§ **TO DO**
Find the lines in the records below that contain "neutral", and report each of them.

[Saved data entries]

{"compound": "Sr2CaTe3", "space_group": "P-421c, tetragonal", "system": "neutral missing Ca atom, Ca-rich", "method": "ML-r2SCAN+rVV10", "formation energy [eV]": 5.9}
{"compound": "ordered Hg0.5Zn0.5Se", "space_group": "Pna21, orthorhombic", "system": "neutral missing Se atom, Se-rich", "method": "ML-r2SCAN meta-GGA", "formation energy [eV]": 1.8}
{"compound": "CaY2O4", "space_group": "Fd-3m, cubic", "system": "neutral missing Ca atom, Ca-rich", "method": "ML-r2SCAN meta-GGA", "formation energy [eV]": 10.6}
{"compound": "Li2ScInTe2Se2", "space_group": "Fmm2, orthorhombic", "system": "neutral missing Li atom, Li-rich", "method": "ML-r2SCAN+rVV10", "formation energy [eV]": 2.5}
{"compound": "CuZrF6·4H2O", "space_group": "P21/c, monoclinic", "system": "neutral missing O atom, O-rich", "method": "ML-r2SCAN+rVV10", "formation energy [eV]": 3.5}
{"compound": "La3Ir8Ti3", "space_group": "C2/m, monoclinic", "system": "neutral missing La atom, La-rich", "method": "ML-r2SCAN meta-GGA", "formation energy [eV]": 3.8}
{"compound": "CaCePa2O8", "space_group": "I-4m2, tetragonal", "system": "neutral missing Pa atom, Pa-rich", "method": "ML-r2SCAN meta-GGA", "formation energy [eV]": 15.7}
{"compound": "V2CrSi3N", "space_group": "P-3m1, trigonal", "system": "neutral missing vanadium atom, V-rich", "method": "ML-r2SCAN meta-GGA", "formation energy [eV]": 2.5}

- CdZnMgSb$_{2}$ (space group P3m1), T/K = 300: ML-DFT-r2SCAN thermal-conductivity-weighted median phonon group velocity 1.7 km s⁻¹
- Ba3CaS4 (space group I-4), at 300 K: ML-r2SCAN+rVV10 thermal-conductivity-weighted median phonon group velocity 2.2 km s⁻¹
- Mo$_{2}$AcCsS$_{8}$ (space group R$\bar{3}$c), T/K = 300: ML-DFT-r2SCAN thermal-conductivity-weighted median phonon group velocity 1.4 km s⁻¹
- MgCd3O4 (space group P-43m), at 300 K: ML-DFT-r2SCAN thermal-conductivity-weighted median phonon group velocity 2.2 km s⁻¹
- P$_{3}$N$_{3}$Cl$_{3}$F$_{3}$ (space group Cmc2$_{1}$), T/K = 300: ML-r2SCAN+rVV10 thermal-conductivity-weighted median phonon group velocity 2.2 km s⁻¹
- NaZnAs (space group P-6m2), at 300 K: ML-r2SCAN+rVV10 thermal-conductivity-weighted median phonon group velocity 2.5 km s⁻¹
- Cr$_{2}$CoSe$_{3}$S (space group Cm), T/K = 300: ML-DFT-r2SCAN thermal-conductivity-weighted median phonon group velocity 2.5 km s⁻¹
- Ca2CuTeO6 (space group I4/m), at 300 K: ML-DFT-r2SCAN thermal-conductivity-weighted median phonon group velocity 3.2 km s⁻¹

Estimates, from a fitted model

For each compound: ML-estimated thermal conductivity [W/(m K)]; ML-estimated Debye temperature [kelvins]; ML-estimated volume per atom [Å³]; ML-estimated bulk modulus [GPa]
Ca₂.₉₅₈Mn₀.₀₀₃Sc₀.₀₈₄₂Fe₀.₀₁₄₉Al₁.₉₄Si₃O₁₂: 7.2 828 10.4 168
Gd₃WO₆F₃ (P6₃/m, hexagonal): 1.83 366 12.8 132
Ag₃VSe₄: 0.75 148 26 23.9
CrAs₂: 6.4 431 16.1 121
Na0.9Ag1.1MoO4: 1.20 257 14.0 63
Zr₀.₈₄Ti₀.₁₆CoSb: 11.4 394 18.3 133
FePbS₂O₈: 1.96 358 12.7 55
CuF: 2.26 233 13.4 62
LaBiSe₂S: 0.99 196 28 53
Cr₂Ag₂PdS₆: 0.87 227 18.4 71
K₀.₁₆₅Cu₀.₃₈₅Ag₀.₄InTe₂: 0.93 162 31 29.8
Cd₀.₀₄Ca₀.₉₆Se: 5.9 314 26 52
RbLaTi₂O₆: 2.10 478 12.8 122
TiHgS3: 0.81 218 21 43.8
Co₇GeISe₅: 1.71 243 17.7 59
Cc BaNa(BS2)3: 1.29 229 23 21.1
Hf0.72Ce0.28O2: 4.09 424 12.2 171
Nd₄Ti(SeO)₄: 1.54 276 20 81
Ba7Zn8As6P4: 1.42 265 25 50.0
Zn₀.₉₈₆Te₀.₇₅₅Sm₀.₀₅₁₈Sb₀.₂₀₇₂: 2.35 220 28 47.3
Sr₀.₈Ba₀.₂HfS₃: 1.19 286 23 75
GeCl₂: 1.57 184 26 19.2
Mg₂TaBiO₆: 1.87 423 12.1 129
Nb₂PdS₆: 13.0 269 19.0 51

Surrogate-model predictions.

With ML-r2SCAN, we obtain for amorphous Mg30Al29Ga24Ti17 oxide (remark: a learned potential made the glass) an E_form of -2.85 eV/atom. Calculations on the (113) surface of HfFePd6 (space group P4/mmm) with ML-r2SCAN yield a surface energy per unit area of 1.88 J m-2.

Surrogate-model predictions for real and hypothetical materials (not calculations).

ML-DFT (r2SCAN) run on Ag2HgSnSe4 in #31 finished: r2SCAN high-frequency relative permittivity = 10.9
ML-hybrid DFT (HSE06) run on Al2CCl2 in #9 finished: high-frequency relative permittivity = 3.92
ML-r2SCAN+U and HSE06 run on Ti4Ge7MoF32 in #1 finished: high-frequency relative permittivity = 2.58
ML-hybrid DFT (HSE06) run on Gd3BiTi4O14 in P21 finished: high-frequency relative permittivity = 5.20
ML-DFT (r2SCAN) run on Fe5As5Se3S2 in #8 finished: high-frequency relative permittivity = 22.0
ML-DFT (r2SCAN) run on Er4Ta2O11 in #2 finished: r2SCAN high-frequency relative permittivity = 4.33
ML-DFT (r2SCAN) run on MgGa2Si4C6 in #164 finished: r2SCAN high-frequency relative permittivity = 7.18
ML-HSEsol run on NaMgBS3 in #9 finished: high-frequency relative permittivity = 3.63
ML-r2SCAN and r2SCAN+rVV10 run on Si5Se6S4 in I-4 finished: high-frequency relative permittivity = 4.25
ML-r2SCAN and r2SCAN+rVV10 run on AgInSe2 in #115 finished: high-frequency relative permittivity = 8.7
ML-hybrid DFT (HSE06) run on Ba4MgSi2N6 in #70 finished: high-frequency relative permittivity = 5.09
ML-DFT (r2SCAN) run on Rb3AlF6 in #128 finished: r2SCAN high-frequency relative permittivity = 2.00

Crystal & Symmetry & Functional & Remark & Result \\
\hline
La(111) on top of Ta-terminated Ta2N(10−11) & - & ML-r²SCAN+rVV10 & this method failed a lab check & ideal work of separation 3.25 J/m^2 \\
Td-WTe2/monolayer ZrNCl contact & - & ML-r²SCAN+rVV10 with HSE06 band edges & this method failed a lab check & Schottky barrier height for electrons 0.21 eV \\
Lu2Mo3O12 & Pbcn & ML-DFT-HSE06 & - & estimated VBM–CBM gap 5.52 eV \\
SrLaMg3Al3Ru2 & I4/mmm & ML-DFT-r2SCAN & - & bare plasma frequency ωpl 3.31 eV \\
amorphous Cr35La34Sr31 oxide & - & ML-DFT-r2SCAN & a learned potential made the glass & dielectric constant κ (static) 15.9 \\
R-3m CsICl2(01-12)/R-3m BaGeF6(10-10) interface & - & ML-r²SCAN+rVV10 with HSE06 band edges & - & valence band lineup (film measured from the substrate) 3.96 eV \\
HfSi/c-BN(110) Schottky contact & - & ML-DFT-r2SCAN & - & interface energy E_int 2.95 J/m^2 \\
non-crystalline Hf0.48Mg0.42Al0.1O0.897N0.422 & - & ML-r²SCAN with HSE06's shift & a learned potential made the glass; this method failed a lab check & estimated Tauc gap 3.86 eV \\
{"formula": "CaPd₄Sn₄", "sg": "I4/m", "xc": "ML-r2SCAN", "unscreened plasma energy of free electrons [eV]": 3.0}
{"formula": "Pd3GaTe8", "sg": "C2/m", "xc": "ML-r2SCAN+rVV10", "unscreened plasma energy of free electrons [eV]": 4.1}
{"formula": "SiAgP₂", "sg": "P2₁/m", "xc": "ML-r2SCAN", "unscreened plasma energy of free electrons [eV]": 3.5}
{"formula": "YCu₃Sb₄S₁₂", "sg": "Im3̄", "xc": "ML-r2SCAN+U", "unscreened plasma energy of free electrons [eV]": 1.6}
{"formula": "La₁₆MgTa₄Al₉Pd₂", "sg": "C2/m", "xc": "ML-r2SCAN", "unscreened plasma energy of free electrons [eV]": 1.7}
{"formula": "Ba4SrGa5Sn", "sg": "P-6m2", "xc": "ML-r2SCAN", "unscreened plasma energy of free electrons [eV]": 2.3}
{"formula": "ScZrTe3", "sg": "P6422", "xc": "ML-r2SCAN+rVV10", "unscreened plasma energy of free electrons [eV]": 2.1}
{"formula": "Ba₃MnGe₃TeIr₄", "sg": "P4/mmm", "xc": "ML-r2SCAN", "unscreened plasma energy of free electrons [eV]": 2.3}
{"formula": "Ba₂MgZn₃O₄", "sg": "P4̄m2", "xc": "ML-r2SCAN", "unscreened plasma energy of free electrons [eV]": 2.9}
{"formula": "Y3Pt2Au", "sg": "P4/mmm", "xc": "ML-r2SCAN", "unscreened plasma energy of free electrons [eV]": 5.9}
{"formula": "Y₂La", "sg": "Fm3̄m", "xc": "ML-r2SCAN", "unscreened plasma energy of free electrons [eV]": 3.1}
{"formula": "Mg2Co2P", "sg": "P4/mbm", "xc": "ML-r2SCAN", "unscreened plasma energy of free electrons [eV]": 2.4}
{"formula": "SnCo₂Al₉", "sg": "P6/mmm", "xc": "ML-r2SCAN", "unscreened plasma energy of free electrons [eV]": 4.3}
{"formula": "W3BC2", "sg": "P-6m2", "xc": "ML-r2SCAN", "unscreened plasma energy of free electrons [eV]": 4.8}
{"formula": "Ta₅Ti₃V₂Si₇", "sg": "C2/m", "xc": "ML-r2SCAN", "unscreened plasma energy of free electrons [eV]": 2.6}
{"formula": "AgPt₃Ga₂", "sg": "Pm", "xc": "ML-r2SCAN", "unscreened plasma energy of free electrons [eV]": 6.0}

§ **ANSWER SPACE**
{"compound": "Sr2CaTe3", "space_group": "P-421c, tetragonal", "system": "neutral missing Ca atom, Ca-rich", "method": "ML-r2SCAN+rVV10", "formation energy [eV]": 5.9}
{"compound": "ordered Hg0.5Zn0.5Se", "space_group": "Pna21, orthorhombic", "system": "neutral missing Se atom, Se-rich", "method": "ML-r2SCAN meta-GGA", "formation energy [eV]": 1.8}
{"compound": "CaY2O4", "space_group": "Fd-3m, cubic", "system": "neutral missing Ca atom, Ca-rich", "method": "ML-r2SCAN meta-GGA", "formation energy [eV]": 10.6}
{"compound": "Li2ScInTe2Se2", "space_group": "Fmm2, orthorhombic", "system": "neutral missing Li atom, Li-rich", "method": "ML-r2SCAN+rVV10", "formation energy [eV]": 2.5}
{"compound": "CuZrF6·4H2O", "space_group": "P21/c, monoclinic", "system": "neutral missing O atom, O-rich", "method": "ML-r2SCAN+rVV10", "formation energy [eV]": 3.5}
{"compound": "La3Ir8Ti3", "space_group": "C2/m, monoclinic", "system": "neutral missing La atom, La-rich", "method": "ML-r2SCAN meta-GGA", "formation energy [eV]": 3.8}
{"compound": "CaCePa2O8", "space_group": "I-4m2, tetragonal", "system": "neutral missing Pa atom, Pa-rich", "method": "ML-r2SCAN meta-GGA", "formation energy [eV]": 15.7}
{"compound": "V2CrSi3N", "space_group": "P-3m1, trigonal", "system": "neutral missing vanadium atom, V-rich", "method": "ML-r2SCAN meta-GGA", "formation energy [eV]": 2.5}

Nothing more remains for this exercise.